▶ **Work to be completed**
Could you reproduce, from the records below, everything from the line with "weight at valence" down to the line with "shifted to the", keeping both of those lines and changing nothing?

▶ **Provided records**
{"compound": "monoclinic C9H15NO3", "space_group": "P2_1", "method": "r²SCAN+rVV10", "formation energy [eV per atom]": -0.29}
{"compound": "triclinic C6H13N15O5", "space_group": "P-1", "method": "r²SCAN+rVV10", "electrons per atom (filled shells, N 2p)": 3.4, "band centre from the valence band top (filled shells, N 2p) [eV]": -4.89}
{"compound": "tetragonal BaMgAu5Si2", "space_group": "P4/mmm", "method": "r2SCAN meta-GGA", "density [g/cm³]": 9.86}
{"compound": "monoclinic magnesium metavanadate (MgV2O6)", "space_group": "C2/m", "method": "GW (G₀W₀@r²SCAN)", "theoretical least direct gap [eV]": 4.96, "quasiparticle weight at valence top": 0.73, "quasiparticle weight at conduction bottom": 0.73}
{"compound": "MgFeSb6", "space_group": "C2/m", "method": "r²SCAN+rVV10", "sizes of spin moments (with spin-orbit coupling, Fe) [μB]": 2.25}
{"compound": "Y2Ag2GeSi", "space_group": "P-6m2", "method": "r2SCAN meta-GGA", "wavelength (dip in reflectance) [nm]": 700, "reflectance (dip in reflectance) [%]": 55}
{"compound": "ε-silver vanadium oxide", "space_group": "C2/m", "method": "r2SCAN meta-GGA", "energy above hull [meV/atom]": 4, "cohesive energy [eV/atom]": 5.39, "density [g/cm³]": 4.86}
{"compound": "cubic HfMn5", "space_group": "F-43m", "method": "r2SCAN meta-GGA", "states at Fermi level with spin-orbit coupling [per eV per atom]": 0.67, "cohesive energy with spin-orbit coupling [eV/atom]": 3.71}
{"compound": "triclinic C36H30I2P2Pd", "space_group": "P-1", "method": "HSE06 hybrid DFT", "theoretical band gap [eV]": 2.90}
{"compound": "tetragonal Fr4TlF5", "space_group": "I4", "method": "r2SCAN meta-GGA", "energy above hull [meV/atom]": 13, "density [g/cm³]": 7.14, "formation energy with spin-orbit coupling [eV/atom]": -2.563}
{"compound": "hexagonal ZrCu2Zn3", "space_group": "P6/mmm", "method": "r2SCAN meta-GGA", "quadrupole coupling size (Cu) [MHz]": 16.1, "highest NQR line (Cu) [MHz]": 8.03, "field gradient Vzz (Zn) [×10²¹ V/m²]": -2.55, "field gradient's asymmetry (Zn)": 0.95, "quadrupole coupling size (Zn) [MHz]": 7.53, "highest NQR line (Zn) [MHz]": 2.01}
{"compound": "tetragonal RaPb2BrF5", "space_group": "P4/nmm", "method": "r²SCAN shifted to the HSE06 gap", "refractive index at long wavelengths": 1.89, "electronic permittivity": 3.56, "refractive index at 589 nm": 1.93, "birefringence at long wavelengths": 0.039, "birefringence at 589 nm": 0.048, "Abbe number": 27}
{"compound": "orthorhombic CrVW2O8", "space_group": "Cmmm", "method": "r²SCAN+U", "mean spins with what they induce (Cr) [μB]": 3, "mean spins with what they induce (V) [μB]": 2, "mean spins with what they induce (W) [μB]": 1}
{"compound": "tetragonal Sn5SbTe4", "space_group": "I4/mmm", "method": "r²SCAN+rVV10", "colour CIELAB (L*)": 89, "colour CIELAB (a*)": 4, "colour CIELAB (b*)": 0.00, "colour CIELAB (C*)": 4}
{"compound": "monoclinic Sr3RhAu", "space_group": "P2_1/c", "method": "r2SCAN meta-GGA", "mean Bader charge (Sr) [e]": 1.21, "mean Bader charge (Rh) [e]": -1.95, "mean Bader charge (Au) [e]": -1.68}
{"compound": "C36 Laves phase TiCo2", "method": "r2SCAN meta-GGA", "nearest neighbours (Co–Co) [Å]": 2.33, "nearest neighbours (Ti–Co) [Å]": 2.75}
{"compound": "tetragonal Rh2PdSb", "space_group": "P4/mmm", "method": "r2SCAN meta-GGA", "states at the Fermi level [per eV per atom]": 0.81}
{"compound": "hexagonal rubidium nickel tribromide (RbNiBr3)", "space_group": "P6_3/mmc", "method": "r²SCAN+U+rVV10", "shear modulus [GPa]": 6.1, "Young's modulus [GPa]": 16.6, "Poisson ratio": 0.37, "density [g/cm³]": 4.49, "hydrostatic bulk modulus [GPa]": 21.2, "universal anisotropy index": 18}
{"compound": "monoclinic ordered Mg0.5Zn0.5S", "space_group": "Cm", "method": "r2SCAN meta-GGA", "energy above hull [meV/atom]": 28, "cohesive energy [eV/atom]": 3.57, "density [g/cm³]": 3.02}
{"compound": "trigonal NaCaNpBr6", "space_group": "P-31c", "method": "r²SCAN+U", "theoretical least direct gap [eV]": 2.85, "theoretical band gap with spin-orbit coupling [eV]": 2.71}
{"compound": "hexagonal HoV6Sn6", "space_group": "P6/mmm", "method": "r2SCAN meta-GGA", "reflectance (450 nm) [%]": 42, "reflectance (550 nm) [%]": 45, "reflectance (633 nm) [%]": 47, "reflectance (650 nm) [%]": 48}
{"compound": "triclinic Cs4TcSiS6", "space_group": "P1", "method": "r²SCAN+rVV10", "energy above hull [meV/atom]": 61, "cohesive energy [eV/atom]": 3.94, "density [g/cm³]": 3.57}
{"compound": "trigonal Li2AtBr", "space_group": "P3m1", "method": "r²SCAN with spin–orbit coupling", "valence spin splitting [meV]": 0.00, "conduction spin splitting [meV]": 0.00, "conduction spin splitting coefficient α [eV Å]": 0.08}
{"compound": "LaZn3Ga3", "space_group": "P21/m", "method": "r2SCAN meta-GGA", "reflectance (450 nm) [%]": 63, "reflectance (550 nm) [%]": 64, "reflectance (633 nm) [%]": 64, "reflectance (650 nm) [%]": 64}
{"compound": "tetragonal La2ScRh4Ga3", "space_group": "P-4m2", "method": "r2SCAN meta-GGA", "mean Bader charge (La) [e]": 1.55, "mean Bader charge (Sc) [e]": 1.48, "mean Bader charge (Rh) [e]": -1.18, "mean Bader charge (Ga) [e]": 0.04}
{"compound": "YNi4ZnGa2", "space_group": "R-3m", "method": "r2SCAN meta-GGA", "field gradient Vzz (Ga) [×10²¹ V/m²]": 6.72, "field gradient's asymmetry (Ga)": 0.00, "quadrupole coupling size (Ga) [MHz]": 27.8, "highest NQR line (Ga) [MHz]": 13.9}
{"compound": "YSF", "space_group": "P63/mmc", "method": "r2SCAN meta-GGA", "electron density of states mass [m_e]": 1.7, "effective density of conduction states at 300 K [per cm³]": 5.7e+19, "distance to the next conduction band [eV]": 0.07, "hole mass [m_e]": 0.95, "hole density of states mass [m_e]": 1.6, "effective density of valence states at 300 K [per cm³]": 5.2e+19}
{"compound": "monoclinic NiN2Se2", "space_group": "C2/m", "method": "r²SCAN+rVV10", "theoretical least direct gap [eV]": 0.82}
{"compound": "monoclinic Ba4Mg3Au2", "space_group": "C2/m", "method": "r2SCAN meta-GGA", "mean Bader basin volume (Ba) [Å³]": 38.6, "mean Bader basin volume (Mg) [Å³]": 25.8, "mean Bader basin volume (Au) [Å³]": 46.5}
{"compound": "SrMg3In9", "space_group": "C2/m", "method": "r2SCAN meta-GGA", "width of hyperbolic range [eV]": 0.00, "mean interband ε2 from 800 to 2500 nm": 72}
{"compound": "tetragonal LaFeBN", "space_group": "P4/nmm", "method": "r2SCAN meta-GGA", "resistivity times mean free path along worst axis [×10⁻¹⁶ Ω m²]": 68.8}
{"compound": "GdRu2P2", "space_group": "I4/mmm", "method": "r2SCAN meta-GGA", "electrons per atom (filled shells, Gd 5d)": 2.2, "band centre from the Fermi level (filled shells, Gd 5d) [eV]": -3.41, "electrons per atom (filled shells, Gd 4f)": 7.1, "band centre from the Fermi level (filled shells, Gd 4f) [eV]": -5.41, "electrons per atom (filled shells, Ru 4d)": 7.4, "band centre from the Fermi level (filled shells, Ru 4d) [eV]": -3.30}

▶ **Task solution**
{"compound": "monoclinic magnesium metavanadate (MgV2O6)", "space_group": "C2/m", "method": "GW (G₀W₀@r²SCAN)", "theoretical least direct gap [eV]": 4.96, "quasiparticle weight at valence top": 0.73, "quasiparticle weight at conduction bottom": 0.73}
{"compound": "MgFeSb6", "space_group": "C2/m", "method": "r²SCAN+rVV10", "sizes of spin moments (with spin-orbit coupling, Fe) [μB]": 2.25}
{"compound": "Y2Ag2GeSi", "space_group": "P-6m2", "method": "r2SCAN meta-GGA", "wavelength (dip in reflectance) [nm]": 700, "reflectance (dip in reflectance) [%]": 55}
{"compound": "ε-silver vanadium oxide", "space_group": "C2/m", "method": "r2SCAN meta-GGA", "energy above hull [meV/atom]": 4, "cohesive energy [eV/atom]": 5.39, "density [g/cm³]": 4.86}
{"compound": "cubic HfMn5", "space_group": "F-43m", "method": "r2SCAN meta-GGA", "states at Fermi level with spin-orbit coupling [per eV per atom]": 0.67, "cohesive energy with spin-orbit coupling [eV/atom]": 3.71}
{"compound": "triclinic C36H30I2P2Pd", "space_group": "P-1", "method": "HSE06 hybrid DFT", "theoretical band gap [eV]": 2.90}
{"compound": "tetragonal Fr4TlF5", "space_group": "I4", "method": "r2SCAN meta-GGA", "energy above hull [meV/atom]": 13, "density [g/cm³]": 7.14, "formation energy with spin-orbit coupling [eV/atom]": -2.563}
{"compound": "hexagonal ZrCu2Zn3", "space_group": "P6/mmm", "method": "r2SCAN meta-GGA", "quadrupole coupling size (Cu) [MHz]": 16.1, "highest NQR line (Cu) [MHz]": 8.03, "field gradient Vzz (Zn) [×10²¹ V/m²]": -2.55, "field gradient's asymmetry (Zn)": 0.95, "quadrupole coupling size (Zn) [MHz]": 7.53, "highest NQR line (Zn) [MHz]": 2.01}
{"compound": "tetragonal RaPb2BrF5", "space_group": "P4/nmm", "method": "r²SCAN shifted to the HSE06 gap", "refractive index at long wavelengths": 1.89, "electronic permittivity": 3.56, "refractive index at 589 nm": 1.93, "birefringence at long wavelengths": 0.039, "birefringence at 589 nm": 0.048, "Abbe number": 27}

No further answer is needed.